■ About this exercise
Find the line with "Sr3BiO = 0.92, 50.1, 27.7" in the records below. Copy it and every line after it, up to and including the line with "As1.9P0.1Se3 = 1.91, 18.9, 26.1".

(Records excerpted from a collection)
☆ ☆ ☆ ☆ ☆

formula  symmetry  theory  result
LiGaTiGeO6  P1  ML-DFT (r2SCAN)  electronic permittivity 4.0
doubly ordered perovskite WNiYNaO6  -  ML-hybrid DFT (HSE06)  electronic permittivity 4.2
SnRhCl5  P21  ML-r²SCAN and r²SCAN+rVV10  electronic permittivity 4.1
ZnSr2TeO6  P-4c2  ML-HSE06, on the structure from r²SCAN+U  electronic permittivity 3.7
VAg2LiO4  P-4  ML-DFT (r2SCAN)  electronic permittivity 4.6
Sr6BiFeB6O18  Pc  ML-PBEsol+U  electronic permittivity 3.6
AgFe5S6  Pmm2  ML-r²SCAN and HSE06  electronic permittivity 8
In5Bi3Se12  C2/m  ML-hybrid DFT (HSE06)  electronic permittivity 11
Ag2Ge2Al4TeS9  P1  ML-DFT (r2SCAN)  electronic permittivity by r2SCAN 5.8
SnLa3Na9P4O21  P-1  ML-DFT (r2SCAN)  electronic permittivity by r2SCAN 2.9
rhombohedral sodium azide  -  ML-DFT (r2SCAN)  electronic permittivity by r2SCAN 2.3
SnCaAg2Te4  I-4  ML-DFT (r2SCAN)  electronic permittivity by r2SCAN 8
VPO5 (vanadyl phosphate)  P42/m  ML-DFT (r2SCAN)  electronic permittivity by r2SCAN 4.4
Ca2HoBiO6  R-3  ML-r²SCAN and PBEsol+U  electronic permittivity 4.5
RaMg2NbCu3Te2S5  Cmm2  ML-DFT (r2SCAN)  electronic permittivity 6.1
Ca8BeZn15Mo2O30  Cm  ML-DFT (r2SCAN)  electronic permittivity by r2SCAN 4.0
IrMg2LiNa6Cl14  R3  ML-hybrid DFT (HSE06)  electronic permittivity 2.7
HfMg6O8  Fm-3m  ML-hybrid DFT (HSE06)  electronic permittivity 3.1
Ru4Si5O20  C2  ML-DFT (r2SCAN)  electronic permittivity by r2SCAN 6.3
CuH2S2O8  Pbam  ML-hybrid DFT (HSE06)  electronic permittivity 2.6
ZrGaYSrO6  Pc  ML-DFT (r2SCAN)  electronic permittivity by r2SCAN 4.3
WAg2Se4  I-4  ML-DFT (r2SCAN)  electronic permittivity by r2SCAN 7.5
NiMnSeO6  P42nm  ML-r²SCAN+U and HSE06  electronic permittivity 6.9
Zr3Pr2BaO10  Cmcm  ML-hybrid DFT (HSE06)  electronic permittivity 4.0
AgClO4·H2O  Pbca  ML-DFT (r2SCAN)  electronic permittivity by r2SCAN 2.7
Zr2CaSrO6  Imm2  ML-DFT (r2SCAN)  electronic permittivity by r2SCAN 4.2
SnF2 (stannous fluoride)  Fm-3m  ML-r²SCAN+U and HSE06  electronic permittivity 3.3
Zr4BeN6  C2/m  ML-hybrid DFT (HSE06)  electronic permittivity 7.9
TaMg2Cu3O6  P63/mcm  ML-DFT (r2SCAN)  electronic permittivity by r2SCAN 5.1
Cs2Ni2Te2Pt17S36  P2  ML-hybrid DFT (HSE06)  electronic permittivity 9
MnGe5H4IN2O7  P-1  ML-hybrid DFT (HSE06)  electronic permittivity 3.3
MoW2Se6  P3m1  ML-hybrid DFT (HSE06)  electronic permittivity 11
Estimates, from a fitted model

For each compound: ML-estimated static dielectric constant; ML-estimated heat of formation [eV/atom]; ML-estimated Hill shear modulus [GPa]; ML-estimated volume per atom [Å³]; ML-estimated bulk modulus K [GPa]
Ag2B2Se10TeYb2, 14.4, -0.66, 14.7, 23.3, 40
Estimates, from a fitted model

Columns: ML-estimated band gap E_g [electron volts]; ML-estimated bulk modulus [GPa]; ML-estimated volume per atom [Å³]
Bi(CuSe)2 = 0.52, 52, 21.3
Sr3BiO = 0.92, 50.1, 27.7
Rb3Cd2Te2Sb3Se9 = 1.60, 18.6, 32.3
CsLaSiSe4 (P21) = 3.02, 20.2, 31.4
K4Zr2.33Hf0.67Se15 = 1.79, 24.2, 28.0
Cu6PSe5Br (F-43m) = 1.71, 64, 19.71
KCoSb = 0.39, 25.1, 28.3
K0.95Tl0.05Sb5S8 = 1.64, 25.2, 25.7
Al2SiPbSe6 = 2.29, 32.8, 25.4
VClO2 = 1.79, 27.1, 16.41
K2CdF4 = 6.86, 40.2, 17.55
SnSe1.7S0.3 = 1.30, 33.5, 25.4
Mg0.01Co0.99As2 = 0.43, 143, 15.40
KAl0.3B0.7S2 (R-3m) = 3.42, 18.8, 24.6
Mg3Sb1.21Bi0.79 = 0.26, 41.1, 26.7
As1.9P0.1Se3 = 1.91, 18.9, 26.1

☆ ☆ ☆ ☆ ☆

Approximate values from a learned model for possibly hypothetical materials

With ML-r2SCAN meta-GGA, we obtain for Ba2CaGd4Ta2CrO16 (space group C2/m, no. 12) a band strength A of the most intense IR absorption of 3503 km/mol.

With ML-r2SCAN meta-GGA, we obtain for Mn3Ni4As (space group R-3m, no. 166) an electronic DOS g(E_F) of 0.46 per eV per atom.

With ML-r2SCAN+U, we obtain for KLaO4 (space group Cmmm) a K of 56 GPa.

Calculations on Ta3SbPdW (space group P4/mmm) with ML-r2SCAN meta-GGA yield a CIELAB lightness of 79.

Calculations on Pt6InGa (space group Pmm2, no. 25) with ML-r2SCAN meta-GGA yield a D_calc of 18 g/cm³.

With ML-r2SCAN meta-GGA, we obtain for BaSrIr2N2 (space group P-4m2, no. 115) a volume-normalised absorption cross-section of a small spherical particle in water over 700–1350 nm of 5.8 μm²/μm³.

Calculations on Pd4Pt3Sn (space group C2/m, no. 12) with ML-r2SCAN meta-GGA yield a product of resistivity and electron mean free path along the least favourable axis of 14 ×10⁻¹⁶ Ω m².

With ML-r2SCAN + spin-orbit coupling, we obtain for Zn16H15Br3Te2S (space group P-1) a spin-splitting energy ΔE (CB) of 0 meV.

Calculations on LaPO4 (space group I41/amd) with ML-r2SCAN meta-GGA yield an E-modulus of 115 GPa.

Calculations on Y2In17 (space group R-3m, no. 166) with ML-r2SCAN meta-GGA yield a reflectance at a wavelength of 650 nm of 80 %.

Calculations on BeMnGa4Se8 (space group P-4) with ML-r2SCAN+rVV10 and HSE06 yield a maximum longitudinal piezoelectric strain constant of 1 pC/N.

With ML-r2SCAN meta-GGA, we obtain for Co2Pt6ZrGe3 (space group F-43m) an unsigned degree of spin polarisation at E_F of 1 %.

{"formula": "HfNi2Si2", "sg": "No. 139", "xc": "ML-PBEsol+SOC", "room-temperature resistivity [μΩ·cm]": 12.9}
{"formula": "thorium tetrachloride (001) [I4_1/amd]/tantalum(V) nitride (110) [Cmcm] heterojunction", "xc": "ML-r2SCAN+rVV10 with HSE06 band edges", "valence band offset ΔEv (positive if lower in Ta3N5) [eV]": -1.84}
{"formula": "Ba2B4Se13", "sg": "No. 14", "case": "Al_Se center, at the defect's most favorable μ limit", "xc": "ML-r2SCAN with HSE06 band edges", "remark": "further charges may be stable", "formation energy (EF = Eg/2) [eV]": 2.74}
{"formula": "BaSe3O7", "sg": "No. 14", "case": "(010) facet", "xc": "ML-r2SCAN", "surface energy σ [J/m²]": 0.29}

☆ ☆ ☆ ☆ ☆

■ Output
Sr3BiO = 0.92, 50.1, 27.7
Rb3Cd2Te2Sb3Se9 = 1.60, 18.6, 32.3
CsLaSiSe4 (P21) = 3.02, 20.2, 31.4
K4Zr2.33Hf0.67Se15 = 1.79, 24.2, 28.0
Cu6PSe5Br (F-43m) = 1.71, 64, 19.71
KCoSb = 0.39, 25.1, 28.3
K0.95Tl0.05Sb5S8 = 1.64, 25.2, 25.7
Al2SiPbSe6 = 2.29, 32.8, 25.4
VClO2 = 1.79, 27.1, 16.41
K2CdF4 = 6.86, 40.2, 17.55
SnSe1.7S0.3 = 1.30, 33.5, 25.4
Mg0.01Co0.99As2 = 0.43, 143, 15.40
KAl0.3B0.7S2 (R-3m) = 3.42, 18.8, 24.6
Mg3Sb1.21Bi0.79 = 0.26, 41.1, 26.7
As1.9P0.1Se3 = 1.91, 18.9, 26.1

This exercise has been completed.